ASSIGNMENT:
Which lines of the data hold the word "periodic"? Copy all of them.

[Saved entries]
Relaxed structures from a DFT study of an O vacancy in amorphous In-Ga-Zn oxide (In:Ga:Zn = 4:1:1)

They can include metastable forms and reference structures, such as a clean host or a free molecule. Learned potentials proposed many of the starting structures, and made any amorphous part.

A periodic cell (Ga12In48O101Zn12, charge +2), relaxed in r2SCAN:
173
Lattice="13.1555 0 0 0 13.1555 0 0 0 13.1555" pbc="T T T"
O 1.19 0.593 0.17
In 3.582 7.332 0.212
In 8.603 3.624 0.31
O 4.686 3.455 0.392
In 7.073 7.051 0.494
O 9.513 11.247 0.507
O 2.281 5.743 0.729
Ga 11.425 1.599 0.813
In 5.963 1.825 0.946
O 2.386 11.514 0.868
In 3.157 0.361 0.952
O 9.61 1.805 1.064
In 10.404 6.558 1.096
O 11.597 12.964 1.166
O 12.065 5.265 1.305
O 0.691 8.257 1.32
In 0.325 12.03 1.318
O 5.325 10.935 1.481
O 7.434 0.217 1.604
In 3.057 3.976 1.589
O 8.897 8.025 1.605
In 3.499 10.003 1.924
O 7.292 3.147 1.959
O 9.569 4.682 2.04
In 0.616 6.255 2.09
O 4.114 8.026 2.131
O 2.619 2.002 2.255
O 11.984 2.501 2.338
O 4.811 0.533 2.392
O 6.63 6.401 2.381
In 10.275 11.573 2.415
O 12.165 10.728 2.531
Ga 11.31 4.192 2.612
In 8.55 1.534 2.934
O 1.163 4.263 2.852
In 6.287 12.094 2.894
O 11.792 7.265 3.057
In 0.735 2.163 3.246
In 7.723 4.831 3.228
In 13.001 8.984 3.173
O 0.66 13.127 3.21
O 3.954 4.76 3.41
In 4.859 6.631 3.428
O 1.915 10.061 3.394
O 8.461 10.819 3.362
In 8.594 8.655 3.507
O 10.053 0.02 3.822
O 1.862 6.927 3.764
In 3.814 1.558 3.978
O 7.284 0.325 4.27
O 8.764 6.49 4.345
O 11.122 4.626 4.427
O 8.329 3.066 4.465
O 5.391 10.964 4.482
In 2.215 4.959 4.614
In 1.596 11.839 4.625
O 5.365 2.652 4.71
O 6.278 5.46 4.838
In 11.823 0.193 4.918
In 10.867 6.817 4.87
O 10.173 8.865 4.886
Zn 8.594 12.187 4.883
O 12.79 1.977 5.036
O 2.255 2.685 5.028
In 2.372 8.614 4.957
O 4.526 7.951 5.148
O 3.224 13.079 5.056
O 7.326 8.553 5.29
O 0.092 8.652 5.398
Ga 5.675 9.429 5.467
Zn 9.44 4.125 5.559
Ga 5.145 4.204 5.615
O 12.89 11.707 5.6
In 6.971 1.823 5.747
O 0.625 5.267 5.832
Ga 7.429 6.642 5.793
In 12.418 3.779 5.983
O 2.633 10.524 5.995
O 3.736 5.149 6.342
In 4.504 11.993 6.295
In 9.035 9.475 6.503
Zn 12.475 10.013 6.555
O 8.585 11.505 6.634
Ga 1.829 2.026 6.717
O 8.508 5.457 6.799
In 0.347 7.02 6.832
O 2.423 7.617 6.789
O 11.397 6.443 6.88
O 11.189 0.221 6.978
O 5.72 0.471 7.018
O 8.446 1.263 7.03
O 10.627 3.52 6.985
Ga 4.177 6.952 6.954
O 5.368 10.166 7.088
O 6.037 3.488 7.175
O 6.11 6.807 7.255
O 1.409 0.398 7.47
O 0.511 3.072 7.545
O 10.833 9.937 7.638
Zn 10.161 1.783 7.683
Zn 10.305 11.816 7.743
Zn 12.908 12.644 7.714
O 3.277 2.538 7.8
Ga 2.281 10.606 7.805
O 0.482 10.662 8.104
In 7.469 12.918 8.087
In 10.202 5.168 8.233
O 8.562 8.378 8.15
In 6.989 4.949 8.3
O 3.542 11.956 8.268
In 5.192 1.983 8.573
In 3.273 4.478 8.563
O 3.854 6.482 8.8
O 0.521 7.013 8.869
Zn 6.911 7.974 8.898
O 3.039 9.445 8.977
O 8.608 4.071 9.207
In 4.904 10.363 9.221
O 6.756 11.303 9.205
Ga 0.369 3.349 9.327
O 9.177 12.325 9.345
In 2.318 0.305 9.374
In 10.17 8.763 9.412
O 11.948 12.252 9.477
O 10.285 1.83 9.638
O 6.829 1.188 9.694
O 11.981 4.354 9.715
O 10.164 6.577 9.836
In 2.202 7.786 9.754
O 1.679 4.524 9.882
O 4.818 3.907 9.969
O 7.054 6.192 9.981
Ga 10.603 0.121 10.13
O 5.598 8.583 10.103
O 4.041 1.151 10.172
O 0.813 1.767 10.24
In 12.214 6.531 10.235
In 13.115 10.637 10.233
Zn 8.257 2.454 10.388
O 11.981 8.815 10.38
Ga 8.083 11.233 10.449
In 5.097 6.557 10.649
O 1.572 11.989 10.61
Zn 8.729 5.481 10.923
O 9.188 9.874 10.9
Zn 11.104 3.087 10.982
Zn 5.556 0.004 11.071
O 1.352 9.185 11.233
O 4.572 11.348 11.185
O 3.033 6.706 11.357
In 4.108 2.749 11.646
O 9.427 3.69 11.605
O 10.238 0.068 11.89
In 1.63 5.191 11.9
In 2.618 10.768 11.891
O 7.174 12.006 11.888
O 0.05 6.492 11.992
Ga 0.783 1.864 12.102
O 7.405 2.002 12.432
O 2.103 3.199 12.449
O 12.182 2.352 12.453
In 12.921 8.605 12.611
O 12.771 10.812 12.591
O 4.635 0.845 12.707
O 5.351 6.458 12.705
In 5.747 10.377 12.658
Zn 11.173 11.777 12.69
O 7.181 8.955 12.828
O 8.618 5.858 12.902
O 10.911 8.098 12.949
In 8.464 0.185 12.963
In 9.221 9.31 12.965
O 3.784 9.372 12.968

A periodic cell (Ga12In48O101Zn12, charge +2), relaxed in HSE06:
173
Lattice="13.1555 0 0 0 13.1555 0 0 0 13.1555" pbc="T T T"
O 1.182 0.604 0.13
In 3.584 7.312 0.194
In 8.573 3.56 0.307
O 4.655 3.458 0.384
In 7.056 7.049 0.498
O 9.527 11.231 0.56
O 2.26 5.751 0.715
Ga 11.407 1.581 0.797
O 2.393 11.503 0.814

OUTPUT FOR THIS EXERCISE:
A periodic cell (Ga12In48O101Zn12, charge +2), relaxed in r2SCAN:
A periodic cell (Ga12In48O101Zn12, charge +2), relaxed in HSE06:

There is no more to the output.